• [EXERCISE PROMPT]: Read through the lines below for the string "against" and copy each one that has it.

*** Opening of INPUT DATA ***

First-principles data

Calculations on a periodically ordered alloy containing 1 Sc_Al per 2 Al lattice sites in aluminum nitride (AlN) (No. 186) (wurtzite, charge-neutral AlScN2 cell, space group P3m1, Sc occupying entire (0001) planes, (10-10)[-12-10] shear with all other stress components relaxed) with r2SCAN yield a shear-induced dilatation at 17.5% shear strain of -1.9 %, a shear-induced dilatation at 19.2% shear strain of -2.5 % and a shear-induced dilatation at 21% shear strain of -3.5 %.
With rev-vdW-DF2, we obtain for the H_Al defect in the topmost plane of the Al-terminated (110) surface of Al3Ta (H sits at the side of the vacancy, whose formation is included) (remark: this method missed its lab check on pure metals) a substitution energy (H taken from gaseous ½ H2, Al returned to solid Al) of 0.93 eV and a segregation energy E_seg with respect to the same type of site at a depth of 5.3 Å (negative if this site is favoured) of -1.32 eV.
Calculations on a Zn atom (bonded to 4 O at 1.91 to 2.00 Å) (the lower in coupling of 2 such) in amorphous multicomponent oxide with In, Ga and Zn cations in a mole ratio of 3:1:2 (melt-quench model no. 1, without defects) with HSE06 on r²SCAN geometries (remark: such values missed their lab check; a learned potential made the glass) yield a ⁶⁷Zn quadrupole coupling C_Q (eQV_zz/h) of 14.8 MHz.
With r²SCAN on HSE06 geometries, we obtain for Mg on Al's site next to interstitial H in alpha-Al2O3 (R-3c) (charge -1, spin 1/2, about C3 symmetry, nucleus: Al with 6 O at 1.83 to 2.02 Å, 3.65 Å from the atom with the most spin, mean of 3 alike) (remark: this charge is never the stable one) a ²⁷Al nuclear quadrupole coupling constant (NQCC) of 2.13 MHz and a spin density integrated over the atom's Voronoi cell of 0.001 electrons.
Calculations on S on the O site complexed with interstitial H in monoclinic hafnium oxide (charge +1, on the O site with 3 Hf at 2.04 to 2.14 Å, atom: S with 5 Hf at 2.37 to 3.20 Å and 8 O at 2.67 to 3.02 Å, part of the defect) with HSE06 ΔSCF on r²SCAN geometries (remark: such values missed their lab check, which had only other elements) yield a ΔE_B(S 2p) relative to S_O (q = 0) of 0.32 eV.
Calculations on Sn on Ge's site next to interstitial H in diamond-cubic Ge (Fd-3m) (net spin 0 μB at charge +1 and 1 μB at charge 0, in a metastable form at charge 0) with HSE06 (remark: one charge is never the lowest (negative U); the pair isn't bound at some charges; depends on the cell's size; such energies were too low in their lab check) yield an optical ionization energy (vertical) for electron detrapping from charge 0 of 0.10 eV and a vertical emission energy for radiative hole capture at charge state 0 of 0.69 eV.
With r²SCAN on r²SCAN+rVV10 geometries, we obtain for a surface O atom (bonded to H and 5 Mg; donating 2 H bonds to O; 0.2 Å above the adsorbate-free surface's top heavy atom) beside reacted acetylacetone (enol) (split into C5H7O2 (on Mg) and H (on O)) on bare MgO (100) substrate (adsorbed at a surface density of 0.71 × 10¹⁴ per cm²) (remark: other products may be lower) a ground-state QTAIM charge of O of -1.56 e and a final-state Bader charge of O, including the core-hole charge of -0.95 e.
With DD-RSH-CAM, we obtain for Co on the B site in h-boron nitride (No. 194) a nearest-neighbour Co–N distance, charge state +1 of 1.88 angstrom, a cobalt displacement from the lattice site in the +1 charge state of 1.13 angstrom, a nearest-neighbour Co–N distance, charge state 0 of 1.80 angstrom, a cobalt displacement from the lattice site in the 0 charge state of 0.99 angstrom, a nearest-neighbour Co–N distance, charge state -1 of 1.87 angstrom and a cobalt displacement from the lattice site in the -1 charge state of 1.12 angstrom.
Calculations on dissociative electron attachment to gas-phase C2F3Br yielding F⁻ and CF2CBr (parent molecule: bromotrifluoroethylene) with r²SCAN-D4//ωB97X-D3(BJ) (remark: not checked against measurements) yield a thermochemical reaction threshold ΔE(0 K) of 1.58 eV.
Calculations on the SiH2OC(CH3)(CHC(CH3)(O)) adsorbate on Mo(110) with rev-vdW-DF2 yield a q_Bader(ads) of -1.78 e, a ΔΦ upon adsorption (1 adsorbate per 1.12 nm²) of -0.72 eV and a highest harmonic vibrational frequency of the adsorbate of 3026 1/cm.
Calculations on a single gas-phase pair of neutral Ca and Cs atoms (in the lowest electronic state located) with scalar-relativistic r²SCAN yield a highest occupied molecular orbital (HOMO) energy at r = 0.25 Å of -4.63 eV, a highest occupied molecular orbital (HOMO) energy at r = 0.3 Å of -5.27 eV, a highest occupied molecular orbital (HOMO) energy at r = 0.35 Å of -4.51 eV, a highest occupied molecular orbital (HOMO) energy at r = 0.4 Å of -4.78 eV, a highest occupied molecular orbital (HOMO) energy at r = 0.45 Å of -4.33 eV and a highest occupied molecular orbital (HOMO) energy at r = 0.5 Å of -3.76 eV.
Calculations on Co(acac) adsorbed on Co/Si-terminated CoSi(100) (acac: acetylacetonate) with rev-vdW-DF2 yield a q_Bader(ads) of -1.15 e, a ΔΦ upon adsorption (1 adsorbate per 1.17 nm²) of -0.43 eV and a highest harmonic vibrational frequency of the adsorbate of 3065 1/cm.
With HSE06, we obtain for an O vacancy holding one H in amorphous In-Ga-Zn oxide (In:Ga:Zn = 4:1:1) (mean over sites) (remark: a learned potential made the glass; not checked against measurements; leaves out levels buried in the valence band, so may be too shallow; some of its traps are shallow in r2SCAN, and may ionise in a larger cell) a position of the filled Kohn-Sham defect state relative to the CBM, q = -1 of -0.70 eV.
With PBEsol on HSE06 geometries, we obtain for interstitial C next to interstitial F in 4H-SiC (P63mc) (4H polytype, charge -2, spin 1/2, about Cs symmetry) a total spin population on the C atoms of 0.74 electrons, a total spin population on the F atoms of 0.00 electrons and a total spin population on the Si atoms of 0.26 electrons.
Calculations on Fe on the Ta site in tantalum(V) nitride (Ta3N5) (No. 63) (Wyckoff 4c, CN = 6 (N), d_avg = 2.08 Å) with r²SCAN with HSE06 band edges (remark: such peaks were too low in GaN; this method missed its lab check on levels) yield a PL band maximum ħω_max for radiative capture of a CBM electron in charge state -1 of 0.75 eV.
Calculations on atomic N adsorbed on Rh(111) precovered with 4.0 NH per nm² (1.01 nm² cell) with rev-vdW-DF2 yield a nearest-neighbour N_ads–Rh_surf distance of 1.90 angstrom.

*** Close of INPUT DATA ***
*** Opening of INPUT DATA ***

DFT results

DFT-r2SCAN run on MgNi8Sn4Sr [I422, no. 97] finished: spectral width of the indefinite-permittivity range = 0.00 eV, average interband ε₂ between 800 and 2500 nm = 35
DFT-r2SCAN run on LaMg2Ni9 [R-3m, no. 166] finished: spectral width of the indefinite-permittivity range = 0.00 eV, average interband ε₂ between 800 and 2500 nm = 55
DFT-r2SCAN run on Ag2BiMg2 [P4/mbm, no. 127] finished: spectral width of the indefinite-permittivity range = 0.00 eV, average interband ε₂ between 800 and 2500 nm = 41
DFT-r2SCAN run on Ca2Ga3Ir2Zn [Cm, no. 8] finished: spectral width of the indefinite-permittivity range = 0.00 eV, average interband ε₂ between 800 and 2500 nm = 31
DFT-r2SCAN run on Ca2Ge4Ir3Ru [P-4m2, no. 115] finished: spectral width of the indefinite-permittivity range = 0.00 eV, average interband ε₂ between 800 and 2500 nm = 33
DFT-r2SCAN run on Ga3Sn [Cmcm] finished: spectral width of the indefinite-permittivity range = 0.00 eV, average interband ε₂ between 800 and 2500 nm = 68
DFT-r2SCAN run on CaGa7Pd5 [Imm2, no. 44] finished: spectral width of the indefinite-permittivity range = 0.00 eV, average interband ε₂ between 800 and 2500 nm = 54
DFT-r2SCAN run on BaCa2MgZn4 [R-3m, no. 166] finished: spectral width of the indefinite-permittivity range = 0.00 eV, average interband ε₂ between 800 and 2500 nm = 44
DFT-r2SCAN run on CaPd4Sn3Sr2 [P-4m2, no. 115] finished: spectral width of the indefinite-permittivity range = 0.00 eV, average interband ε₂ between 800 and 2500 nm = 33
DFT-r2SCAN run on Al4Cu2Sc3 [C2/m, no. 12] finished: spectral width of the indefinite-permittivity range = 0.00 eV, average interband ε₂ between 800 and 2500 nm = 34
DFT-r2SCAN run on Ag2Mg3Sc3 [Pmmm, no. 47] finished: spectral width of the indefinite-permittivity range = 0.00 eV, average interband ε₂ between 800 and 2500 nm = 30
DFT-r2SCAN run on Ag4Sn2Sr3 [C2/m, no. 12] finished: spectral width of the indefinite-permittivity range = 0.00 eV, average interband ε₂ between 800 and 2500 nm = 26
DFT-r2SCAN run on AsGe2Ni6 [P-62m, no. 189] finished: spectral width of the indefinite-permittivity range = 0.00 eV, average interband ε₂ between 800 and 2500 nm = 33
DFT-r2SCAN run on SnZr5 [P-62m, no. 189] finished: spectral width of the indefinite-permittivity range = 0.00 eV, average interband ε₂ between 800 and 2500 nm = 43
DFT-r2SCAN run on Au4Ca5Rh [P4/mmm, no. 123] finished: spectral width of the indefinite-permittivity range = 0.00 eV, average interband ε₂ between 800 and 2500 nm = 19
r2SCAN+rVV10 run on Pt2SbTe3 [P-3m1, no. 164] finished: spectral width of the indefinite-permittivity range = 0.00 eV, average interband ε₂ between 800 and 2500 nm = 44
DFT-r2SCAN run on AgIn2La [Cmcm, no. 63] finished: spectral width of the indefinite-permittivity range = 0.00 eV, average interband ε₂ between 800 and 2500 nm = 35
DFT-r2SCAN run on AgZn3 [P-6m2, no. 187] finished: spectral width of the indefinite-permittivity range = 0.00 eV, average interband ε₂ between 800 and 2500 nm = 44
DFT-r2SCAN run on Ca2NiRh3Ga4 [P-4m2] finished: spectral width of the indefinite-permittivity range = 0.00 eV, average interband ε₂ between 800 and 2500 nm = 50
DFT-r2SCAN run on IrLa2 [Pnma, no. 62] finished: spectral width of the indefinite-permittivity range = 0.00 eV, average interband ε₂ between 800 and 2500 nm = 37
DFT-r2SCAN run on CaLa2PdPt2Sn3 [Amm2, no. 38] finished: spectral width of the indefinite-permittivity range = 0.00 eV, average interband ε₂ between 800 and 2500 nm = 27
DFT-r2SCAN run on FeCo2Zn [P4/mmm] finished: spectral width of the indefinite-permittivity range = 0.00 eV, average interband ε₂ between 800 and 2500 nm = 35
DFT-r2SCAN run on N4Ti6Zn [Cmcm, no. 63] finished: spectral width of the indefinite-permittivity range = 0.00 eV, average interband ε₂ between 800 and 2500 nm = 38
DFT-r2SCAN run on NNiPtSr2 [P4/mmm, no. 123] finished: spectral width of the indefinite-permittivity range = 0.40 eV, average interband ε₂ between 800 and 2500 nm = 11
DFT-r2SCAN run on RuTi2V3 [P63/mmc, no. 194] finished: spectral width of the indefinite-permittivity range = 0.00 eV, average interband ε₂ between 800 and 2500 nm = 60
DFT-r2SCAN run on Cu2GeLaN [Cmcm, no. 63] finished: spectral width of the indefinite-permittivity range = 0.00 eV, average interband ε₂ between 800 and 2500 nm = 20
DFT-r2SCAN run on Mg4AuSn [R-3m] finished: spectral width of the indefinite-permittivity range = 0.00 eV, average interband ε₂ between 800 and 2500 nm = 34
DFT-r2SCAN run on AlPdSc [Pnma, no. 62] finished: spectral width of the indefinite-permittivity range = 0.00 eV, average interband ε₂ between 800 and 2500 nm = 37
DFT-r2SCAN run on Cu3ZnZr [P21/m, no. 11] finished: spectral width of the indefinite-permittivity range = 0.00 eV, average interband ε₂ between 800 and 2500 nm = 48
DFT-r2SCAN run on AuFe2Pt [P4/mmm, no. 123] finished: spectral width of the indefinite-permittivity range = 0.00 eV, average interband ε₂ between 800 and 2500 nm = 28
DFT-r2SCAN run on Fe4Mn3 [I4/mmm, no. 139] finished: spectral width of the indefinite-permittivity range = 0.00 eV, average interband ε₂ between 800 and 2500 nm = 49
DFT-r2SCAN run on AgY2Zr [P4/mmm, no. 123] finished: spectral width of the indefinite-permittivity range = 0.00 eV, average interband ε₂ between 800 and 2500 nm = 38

*** Close of INPUT DATA ***

• [ANSWER BELOW]:
Calculations on dissociative electron attachment to gas-phase C2F3Br yielding F⁻ and CF2CBr (parent molecule: bromotrifluoroethylene) with r²SCAN-D4//ωB97X-D3(BJ) (remark: not checked against measurements) yield a thermochemical reaction threshold ΔE(0 K) of 1.58 eV.
With HSE06, we obtain for an O vacancy holding one H in amorphous In-Ga-Zn oxide (In:Ga:Zn = 4:1:1) (mean over sites) (remark: a learned potential made the glass; not checked against measurements; leaves out levels buried in the valence band, so may be too shallow; some of its traps are shallow in r2SCAN, and may ionise in a larger cell) a position of the filled Kohn-Sham defect state relative to the CBM, q = -1 of -0.70 eV.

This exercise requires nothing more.